The task:
Set down, please, exactly the lines below that run from the line with "We ran r2SCAN-L" to the line with "We ran MACE-MPA-0", both lines included.

#### Exercise inputs ####

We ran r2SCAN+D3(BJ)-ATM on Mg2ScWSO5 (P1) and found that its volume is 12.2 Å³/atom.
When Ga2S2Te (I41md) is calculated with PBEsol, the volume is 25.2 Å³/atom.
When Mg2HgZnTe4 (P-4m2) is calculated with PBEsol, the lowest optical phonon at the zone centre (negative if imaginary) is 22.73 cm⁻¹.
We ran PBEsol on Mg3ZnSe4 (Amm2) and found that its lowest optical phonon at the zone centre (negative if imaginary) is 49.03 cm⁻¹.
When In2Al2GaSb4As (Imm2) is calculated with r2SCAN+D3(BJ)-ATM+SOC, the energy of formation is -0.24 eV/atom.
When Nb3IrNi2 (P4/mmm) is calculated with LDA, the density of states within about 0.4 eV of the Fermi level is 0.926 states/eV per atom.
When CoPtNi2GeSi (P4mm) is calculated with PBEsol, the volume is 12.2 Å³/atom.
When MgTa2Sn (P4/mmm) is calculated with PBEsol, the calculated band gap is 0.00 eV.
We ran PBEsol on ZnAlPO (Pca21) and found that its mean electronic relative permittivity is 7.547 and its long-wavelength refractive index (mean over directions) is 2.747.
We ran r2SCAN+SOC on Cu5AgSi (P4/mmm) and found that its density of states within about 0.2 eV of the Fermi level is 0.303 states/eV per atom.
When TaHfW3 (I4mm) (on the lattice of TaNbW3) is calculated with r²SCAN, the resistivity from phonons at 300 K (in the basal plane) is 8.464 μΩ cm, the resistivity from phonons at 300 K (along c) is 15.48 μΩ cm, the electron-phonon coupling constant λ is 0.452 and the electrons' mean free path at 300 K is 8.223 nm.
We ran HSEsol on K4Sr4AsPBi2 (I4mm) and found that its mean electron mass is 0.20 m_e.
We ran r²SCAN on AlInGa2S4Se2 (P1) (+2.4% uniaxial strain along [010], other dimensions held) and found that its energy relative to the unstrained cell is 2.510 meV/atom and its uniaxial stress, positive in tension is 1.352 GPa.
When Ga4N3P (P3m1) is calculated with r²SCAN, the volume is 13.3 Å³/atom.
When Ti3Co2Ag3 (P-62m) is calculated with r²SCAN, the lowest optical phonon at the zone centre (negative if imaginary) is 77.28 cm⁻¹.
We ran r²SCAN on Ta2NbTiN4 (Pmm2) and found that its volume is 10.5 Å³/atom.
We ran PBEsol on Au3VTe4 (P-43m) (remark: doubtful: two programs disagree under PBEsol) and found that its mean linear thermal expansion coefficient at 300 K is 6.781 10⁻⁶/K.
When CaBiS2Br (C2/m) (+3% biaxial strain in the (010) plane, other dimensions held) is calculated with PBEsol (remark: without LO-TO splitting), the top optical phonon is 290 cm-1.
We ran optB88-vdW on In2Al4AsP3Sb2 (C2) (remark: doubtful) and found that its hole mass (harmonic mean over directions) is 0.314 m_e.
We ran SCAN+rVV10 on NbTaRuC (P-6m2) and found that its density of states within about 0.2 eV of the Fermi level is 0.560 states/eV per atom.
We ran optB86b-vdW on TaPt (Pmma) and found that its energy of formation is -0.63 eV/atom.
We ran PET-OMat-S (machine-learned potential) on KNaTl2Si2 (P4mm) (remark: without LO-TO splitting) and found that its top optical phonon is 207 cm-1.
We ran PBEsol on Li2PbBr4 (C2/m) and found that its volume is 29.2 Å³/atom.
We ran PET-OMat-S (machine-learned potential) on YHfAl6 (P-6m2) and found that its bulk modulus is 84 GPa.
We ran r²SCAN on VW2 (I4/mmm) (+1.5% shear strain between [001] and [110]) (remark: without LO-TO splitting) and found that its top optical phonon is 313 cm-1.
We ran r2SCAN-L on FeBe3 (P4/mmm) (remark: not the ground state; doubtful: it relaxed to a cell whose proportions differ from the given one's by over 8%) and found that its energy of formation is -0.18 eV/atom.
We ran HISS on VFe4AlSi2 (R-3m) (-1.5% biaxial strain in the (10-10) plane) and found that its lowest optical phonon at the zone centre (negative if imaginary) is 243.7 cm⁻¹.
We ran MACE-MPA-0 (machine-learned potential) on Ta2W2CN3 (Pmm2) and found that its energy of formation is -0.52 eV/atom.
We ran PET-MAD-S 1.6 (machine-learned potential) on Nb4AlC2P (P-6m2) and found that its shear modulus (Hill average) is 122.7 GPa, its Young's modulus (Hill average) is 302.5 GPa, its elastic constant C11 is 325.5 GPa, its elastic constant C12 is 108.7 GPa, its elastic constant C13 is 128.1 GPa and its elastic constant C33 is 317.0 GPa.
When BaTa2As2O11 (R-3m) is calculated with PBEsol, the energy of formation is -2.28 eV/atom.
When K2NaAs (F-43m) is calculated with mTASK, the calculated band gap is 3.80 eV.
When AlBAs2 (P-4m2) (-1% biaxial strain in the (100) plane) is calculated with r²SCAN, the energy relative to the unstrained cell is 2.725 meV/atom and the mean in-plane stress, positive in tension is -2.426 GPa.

####

Exercise response:
We ran r2SCAN-L on FeBe3 (P4/mmm) (remark: not the ground state; doubtful: it relaxed to a cell whose proportions differ from the given one's by over 8%) and found that its energy of formation is -0.18 eV/atom.
We ran HISS on VFe4AlSi2 (R-3m) (-1.5% biaxial strain in the (10-10) plane) and found that its lowest optical phonon at the zone centre (negative if imaginary) is 243.7 cm⁻¹.
We ran MACE-MPA-0 (machine-learned potential) on Ta2W2CN3 (Pmm2) and found that its energy of formation is -0.52 eV/atom.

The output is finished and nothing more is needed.